[Goal of the exercise]: Retype, word for word, every line from the one holding "Ca2BN2Cl [R-3m]; LDA" through the one holding "tetragonal SrTiO$_3$ [I4/mcm, no." in the entries below, both included, and only those lines.

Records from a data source
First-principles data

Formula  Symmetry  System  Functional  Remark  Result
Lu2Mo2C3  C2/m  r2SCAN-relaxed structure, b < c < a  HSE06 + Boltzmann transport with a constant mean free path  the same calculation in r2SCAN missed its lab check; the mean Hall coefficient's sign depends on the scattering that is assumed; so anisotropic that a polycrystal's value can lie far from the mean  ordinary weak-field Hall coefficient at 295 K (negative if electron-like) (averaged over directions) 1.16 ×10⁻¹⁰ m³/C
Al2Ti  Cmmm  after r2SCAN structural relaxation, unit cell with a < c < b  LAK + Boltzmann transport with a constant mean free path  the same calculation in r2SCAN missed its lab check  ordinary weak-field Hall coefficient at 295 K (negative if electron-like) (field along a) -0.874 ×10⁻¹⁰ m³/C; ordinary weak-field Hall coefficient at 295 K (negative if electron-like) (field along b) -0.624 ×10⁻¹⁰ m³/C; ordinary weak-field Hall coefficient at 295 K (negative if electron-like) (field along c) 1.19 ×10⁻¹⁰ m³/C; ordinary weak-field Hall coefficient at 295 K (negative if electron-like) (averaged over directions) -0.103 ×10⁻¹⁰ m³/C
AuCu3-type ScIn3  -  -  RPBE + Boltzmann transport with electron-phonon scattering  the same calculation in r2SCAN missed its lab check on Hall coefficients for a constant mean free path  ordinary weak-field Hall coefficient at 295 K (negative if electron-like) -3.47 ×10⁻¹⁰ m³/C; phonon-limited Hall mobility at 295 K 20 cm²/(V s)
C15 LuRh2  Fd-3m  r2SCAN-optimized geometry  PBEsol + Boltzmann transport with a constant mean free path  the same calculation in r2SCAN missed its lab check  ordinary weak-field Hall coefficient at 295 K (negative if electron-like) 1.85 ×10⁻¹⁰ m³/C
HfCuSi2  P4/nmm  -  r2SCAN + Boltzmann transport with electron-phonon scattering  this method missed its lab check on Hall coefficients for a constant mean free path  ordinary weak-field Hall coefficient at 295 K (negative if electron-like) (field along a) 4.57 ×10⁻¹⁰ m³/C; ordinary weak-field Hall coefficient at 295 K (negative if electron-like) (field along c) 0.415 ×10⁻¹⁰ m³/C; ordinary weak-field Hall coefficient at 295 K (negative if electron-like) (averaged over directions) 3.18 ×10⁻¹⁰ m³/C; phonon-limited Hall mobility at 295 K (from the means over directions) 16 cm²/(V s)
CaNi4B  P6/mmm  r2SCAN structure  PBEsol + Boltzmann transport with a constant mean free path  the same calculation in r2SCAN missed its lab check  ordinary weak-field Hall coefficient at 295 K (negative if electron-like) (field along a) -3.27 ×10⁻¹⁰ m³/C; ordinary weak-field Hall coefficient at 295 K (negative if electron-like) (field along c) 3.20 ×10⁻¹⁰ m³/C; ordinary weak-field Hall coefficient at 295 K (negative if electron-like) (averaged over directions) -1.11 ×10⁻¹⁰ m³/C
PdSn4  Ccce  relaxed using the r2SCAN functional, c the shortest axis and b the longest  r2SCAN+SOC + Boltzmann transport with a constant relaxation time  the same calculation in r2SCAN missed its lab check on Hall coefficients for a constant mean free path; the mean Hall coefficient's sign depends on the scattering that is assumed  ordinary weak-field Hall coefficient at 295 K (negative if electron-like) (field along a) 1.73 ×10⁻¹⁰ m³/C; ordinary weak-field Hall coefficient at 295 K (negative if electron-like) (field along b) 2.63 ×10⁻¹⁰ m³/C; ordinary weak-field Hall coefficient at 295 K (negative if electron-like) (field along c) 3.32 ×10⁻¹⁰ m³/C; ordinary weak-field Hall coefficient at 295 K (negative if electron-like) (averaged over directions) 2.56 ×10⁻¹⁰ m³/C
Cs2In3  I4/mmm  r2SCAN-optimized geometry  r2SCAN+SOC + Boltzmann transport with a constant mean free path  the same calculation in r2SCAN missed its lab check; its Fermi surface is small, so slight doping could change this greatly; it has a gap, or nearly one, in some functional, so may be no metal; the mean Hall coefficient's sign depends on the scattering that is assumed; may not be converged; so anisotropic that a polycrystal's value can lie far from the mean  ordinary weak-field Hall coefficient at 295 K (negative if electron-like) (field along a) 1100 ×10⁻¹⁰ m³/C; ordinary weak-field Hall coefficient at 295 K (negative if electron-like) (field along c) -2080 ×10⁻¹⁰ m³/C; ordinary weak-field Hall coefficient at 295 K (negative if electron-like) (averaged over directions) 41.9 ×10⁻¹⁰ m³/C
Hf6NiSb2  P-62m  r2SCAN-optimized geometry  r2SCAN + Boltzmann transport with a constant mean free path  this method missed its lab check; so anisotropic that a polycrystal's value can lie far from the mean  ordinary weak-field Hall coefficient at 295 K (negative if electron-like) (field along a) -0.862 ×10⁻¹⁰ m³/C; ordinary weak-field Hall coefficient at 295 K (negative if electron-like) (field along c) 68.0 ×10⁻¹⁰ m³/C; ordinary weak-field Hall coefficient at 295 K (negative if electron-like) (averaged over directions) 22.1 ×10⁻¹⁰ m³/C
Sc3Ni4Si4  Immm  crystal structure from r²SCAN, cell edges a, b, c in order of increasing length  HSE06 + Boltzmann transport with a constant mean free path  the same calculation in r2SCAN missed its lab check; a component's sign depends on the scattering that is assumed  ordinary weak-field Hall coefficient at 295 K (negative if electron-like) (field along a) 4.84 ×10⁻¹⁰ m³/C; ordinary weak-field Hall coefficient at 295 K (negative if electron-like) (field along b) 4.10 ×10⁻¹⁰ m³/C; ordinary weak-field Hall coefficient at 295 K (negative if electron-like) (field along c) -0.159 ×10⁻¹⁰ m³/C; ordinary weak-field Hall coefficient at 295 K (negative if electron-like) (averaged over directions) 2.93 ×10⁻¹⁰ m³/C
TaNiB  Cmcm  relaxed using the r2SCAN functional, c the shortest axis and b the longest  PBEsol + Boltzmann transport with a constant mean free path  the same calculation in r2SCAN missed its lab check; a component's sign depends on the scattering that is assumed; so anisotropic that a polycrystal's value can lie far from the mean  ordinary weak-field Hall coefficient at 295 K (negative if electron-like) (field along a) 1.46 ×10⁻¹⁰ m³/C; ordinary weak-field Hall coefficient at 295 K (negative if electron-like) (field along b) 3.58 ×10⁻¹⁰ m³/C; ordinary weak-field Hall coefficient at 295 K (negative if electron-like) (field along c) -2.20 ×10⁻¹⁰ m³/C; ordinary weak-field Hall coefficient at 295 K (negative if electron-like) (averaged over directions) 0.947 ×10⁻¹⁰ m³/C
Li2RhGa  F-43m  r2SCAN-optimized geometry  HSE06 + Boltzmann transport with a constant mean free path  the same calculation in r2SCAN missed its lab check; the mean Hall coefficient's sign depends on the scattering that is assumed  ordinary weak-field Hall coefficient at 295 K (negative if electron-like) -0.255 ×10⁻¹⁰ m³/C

* * *

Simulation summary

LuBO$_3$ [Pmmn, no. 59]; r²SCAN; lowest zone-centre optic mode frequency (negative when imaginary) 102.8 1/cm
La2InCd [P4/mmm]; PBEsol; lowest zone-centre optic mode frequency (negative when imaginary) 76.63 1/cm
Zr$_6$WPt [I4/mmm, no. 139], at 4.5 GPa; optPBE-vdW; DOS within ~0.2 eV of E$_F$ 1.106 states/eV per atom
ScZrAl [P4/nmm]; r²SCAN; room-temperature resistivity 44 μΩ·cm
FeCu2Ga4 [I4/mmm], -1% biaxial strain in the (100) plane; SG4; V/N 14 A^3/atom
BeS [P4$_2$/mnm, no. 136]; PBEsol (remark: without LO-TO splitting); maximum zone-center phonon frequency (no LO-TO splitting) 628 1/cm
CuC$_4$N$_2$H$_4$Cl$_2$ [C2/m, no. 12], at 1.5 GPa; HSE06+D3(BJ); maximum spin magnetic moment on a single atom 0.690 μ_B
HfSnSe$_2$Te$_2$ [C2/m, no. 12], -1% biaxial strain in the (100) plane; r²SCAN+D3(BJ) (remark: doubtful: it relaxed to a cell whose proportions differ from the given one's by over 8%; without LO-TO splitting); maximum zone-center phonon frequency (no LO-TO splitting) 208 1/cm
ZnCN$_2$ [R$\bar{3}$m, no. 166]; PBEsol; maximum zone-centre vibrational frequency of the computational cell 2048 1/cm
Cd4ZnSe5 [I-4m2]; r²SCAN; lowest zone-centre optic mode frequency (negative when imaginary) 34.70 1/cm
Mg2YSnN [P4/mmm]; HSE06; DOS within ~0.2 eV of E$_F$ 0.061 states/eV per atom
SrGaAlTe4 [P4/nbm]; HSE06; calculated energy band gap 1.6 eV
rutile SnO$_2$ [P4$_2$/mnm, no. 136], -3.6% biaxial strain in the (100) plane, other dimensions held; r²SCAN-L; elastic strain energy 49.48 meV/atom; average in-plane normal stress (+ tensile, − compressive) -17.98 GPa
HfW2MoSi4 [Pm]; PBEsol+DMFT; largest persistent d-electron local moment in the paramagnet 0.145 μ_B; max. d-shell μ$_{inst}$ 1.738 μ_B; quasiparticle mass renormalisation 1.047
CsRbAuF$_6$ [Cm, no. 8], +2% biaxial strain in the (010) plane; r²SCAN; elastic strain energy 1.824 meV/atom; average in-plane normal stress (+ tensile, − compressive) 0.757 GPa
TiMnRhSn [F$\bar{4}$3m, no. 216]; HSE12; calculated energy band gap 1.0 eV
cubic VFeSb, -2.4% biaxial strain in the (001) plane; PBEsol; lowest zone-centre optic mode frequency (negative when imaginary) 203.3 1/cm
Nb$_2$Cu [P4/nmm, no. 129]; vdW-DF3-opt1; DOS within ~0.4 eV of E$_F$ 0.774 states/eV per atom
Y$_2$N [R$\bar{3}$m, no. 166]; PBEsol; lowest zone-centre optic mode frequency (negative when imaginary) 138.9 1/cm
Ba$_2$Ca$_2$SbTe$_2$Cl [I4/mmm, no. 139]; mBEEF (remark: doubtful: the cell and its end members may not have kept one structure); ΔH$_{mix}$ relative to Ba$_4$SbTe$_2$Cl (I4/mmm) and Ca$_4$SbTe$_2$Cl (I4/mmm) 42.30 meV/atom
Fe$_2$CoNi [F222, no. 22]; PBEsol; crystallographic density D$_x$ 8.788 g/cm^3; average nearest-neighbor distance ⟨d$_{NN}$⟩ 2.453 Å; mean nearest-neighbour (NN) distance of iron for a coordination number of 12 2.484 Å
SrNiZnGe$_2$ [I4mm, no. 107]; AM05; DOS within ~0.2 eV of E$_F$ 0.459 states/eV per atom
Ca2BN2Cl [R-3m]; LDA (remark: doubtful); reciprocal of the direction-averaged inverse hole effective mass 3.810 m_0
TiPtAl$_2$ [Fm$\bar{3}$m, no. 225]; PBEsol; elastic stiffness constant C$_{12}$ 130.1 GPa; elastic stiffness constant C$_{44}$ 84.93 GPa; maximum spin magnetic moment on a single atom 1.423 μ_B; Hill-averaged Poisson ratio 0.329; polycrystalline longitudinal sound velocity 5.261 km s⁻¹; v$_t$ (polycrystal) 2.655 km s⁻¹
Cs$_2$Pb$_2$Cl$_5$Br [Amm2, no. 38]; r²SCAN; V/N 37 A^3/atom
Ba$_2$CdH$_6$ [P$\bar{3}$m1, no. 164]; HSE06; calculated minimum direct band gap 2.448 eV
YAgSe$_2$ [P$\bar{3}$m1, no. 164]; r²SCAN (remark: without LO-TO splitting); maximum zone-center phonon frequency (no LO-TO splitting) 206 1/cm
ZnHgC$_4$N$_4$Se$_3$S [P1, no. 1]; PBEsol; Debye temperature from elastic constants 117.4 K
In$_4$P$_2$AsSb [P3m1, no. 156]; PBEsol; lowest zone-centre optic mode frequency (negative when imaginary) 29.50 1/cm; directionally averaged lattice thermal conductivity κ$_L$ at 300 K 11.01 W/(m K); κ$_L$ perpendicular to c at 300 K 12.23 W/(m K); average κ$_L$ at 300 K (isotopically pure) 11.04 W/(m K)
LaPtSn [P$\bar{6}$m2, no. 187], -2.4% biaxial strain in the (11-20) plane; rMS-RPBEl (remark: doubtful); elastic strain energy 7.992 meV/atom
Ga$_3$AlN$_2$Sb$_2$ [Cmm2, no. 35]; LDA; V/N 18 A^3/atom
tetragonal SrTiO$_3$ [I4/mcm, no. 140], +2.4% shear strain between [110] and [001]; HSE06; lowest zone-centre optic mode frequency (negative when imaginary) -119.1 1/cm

[Written reply]:
Ca2BN2Cl [R-3m]; LDA (remark: doubtful); reciprocal of the direction-averaged inverse hole effective mass 3.810 m_0
TiPtAl$_2$ [Fm$\bar{3}$m, no. 225]; PBEsol; elastic stiffness constant C$_{12}$ 130.1 GPa; elastic stiffness constant C$_{44}$ 84.93 GPa; maximum spin magnetic moment on a single atom 1.423 μ_B; Hill-averaged Poisson ratio 0.329; polycrystalline longitudinal sound velocity 5.261 km s⁻¹; v$_t$ (polycrystal) 2.655 km s⁻¹
Cs$_2$Pb$_2$Cl$_5$Br [Amm2, no. 38]; r²SCAN; V/N 37 A^3/atom
Ba$_2$CdH$_6$ [P$\bar{3}$m1, no. 164]; HSE06; calculated minimum direct band gap 2.448 eV
YAgSe$_2$ [P$\bar{3}$m1, no. 164]; r²SCAN (remark: without LO-TO splitting); maximum zone-center phonon frequency (no LO-TO splitting) 206 1/cm
ZnHgC$_4$N$_4$Se$_3$S [P1, no. 1]; PBEsol; Debye temperature from elastic constants 117.4 K
In$_4$P$_2$AsSb [P3m1, no. 156]; PBEsol; lowest zone-centre optic mode frequency (negative when imaginary) 29.50 1/cm; directionally averaged lattice thermal conductivity κ$_L$ at 300 K 11.01 W/(m K); κ$_L$ perpendicular to c at 300 K 12.23 W/(m K); average κ$_L$ at 300 K (isotopically pure) 11.04 W/(m K)
LaPtSn [P$\bar{6}$m2, no. 187], -2.4% biaxial strain in the (11-20) plane; rMS-RPBEl (remark: doubtful); elastic strain energy 7.992 meV/atom
Ga$_3$AlN$_2$Sb$_2$ [Cmm2, no. 35]; LDA; V/N 18 A^3/atom
tetragonal SrTiO$_3$ [I4/mcm, no. 140], +2.4% shear strain between [110] and [001]; HSE06; lowest zone-centre optic mode frequency (negative when imaginary) -119.1 1/cm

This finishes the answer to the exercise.